#### Directions for this task
Look through the listing and locate every line containing the word "ionization"; copy those lines.
────────────────
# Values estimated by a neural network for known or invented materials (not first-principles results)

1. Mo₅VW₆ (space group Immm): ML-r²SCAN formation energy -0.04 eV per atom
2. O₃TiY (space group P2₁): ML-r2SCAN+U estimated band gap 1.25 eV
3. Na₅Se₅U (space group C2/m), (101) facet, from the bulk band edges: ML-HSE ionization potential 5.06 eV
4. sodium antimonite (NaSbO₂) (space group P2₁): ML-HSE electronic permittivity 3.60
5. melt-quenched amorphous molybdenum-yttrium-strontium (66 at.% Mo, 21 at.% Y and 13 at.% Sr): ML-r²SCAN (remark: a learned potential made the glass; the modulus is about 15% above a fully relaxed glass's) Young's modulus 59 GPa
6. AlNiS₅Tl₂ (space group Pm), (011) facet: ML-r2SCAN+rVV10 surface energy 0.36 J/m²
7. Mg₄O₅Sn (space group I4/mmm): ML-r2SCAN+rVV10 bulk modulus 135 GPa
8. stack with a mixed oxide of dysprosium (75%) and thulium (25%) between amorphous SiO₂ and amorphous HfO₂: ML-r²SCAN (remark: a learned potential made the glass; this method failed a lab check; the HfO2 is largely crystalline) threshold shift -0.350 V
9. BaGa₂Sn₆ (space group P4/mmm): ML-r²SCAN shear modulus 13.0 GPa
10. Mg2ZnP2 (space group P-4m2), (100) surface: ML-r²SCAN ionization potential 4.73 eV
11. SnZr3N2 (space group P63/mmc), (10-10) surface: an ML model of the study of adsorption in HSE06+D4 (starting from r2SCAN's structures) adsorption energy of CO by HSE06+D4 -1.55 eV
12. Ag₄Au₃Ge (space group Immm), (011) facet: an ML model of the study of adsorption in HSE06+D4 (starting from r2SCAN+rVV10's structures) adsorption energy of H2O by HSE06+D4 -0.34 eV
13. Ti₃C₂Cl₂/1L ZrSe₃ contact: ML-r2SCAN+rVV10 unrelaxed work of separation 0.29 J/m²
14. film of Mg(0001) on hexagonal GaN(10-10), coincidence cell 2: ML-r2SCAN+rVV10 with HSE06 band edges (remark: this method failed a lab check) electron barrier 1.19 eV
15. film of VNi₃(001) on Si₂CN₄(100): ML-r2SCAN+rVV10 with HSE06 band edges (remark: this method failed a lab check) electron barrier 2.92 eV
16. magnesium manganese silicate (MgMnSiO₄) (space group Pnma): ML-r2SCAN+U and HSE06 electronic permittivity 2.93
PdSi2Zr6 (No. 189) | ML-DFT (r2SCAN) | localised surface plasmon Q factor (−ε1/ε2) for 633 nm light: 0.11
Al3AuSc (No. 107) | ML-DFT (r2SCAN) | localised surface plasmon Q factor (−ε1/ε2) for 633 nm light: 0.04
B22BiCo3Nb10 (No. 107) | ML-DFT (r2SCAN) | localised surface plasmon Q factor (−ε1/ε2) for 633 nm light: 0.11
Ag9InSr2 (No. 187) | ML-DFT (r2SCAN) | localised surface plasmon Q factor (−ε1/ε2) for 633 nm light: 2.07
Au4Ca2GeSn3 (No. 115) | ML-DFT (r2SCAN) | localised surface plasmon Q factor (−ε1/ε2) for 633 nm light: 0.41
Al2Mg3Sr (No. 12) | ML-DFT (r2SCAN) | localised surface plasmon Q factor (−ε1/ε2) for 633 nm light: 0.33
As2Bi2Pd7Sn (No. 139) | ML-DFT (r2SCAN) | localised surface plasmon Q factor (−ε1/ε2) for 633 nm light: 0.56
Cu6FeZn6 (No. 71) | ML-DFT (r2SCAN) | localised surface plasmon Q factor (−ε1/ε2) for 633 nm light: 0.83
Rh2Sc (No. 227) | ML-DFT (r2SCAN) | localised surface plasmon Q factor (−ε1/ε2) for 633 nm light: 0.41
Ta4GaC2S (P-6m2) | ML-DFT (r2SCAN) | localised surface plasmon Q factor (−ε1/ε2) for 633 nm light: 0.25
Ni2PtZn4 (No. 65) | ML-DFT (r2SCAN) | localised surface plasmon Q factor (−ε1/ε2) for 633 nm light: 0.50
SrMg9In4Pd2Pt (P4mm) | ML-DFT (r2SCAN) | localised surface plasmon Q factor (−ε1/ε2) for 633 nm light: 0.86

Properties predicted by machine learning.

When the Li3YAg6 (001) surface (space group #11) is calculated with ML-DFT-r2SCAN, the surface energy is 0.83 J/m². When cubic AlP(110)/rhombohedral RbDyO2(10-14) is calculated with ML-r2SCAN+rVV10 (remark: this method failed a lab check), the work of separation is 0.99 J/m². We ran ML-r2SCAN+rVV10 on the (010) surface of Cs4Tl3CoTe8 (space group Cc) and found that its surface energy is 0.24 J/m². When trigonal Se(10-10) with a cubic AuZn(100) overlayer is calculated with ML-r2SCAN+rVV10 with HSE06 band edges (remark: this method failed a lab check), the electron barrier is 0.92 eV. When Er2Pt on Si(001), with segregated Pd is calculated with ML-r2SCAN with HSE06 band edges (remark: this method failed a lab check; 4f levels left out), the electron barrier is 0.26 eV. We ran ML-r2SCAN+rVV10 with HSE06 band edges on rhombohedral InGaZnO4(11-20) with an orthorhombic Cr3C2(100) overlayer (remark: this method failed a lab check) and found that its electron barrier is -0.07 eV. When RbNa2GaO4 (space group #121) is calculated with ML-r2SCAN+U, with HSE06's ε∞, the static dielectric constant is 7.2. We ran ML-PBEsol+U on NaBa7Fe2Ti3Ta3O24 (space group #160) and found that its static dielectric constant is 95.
────────────────
#### Completed task
3. Na₅Se₅U (space group C2/m), (101) facet, from the bulk band edges: ML-HSE ionization potential 5.06 eV
10. Mg2ZnP2 (space group P-4m2), (100) surface: ML-r²SCAN ionization potential 4.73 eV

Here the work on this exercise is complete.